» **What to produce**
Return the count of lines in the records that include the string "best", and nothing besides it.
[Data to examine]
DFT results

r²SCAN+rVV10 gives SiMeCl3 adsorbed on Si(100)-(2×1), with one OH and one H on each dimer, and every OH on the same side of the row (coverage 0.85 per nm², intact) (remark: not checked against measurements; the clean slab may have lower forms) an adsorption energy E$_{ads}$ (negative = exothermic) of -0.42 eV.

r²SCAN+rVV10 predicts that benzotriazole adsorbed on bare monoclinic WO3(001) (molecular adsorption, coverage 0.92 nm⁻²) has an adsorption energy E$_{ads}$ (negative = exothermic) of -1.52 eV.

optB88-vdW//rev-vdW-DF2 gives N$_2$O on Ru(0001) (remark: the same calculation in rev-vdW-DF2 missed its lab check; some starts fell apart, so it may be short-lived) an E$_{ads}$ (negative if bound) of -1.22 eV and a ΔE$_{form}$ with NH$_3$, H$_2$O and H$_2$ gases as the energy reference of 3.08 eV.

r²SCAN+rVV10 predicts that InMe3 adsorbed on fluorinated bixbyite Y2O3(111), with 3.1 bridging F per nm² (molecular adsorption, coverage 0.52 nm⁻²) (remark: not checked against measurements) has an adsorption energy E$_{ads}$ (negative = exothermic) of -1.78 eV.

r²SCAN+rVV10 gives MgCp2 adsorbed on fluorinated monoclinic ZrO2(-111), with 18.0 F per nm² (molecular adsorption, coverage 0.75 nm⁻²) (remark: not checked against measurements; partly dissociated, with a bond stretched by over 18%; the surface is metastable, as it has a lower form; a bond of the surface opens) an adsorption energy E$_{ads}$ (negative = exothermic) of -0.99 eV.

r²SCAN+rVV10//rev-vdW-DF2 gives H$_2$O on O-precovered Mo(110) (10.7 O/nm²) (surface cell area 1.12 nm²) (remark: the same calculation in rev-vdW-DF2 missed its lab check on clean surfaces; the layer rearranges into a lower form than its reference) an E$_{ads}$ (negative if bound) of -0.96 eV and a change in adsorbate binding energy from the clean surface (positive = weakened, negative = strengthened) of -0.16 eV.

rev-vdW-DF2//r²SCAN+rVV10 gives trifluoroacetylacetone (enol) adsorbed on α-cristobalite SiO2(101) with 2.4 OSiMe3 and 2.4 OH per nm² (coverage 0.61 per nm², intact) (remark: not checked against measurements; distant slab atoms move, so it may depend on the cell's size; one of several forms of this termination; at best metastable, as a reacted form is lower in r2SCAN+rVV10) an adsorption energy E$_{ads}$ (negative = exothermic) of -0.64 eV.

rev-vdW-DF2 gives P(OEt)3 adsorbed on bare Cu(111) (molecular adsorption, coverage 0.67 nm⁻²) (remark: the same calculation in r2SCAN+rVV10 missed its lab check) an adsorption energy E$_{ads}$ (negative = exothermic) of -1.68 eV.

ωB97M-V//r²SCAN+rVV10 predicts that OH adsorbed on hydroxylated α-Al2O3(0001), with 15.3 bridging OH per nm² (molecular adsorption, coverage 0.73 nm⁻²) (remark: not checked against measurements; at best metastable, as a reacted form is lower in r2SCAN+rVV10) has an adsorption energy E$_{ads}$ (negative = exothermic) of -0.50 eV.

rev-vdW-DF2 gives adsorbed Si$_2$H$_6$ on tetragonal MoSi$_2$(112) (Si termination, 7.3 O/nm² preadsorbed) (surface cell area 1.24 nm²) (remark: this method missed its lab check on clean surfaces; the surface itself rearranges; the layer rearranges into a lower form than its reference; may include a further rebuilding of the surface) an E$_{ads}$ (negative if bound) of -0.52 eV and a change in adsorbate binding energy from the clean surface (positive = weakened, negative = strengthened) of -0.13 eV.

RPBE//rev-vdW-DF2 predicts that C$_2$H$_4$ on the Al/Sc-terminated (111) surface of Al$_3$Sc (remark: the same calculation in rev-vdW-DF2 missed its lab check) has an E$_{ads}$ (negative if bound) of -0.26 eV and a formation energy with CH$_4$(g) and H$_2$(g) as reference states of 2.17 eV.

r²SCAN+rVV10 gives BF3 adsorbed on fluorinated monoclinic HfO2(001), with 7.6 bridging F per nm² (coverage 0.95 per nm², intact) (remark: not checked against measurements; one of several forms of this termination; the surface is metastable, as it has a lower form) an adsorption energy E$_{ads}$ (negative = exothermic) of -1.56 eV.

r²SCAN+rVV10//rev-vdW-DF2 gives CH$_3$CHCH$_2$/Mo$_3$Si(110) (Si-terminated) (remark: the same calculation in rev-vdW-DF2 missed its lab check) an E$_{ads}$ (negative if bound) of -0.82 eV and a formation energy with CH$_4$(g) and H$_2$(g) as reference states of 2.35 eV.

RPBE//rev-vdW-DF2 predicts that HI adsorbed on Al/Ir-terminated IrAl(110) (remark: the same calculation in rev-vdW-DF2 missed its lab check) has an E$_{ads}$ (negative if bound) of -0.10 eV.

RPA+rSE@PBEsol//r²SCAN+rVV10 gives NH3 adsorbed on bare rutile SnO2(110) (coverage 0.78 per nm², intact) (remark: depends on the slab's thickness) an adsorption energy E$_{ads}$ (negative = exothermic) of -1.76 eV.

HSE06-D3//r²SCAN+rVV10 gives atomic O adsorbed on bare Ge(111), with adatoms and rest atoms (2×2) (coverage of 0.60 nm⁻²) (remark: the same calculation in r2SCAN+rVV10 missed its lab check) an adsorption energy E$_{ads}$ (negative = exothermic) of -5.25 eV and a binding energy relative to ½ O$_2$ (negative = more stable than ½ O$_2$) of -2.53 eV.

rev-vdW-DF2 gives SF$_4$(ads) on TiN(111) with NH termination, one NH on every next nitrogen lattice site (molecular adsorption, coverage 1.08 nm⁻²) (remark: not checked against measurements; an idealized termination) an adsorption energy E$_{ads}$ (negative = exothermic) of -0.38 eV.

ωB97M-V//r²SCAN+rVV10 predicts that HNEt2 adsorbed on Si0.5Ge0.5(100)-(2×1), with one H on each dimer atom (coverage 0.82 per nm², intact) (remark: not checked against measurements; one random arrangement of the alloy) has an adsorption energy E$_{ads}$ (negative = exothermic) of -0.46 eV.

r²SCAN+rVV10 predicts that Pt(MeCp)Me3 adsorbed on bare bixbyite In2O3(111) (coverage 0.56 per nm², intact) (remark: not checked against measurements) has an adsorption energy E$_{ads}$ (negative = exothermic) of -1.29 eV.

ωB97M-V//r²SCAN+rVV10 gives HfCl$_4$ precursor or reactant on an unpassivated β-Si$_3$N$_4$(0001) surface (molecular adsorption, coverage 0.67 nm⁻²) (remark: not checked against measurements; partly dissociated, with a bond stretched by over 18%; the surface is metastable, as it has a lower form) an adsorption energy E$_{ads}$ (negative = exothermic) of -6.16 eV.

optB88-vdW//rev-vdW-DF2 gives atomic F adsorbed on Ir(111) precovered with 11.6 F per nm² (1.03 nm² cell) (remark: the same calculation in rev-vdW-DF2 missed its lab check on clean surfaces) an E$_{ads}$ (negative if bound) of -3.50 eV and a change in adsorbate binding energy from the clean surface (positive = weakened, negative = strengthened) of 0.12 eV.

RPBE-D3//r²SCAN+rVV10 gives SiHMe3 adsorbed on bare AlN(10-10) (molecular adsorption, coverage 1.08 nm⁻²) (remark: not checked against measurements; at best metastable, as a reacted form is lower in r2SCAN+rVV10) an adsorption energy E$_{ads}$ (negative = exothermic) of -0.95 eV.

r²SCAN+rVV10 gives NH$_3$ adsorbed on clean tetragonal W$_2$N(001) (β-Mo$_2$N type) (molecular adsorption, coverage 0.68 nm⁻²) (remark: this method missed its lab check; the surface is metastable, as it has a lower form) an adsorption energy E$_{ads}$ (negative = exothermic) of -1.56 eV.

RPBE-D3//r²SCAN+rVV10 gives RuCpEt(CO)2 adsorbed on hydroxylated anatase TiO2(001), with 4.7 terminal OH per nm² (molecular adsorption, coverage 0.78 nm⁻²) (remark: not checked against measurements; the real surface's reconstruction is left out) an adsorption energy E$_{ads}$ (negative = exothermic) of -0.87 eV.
[/Data to examine]
» **Task solution**
3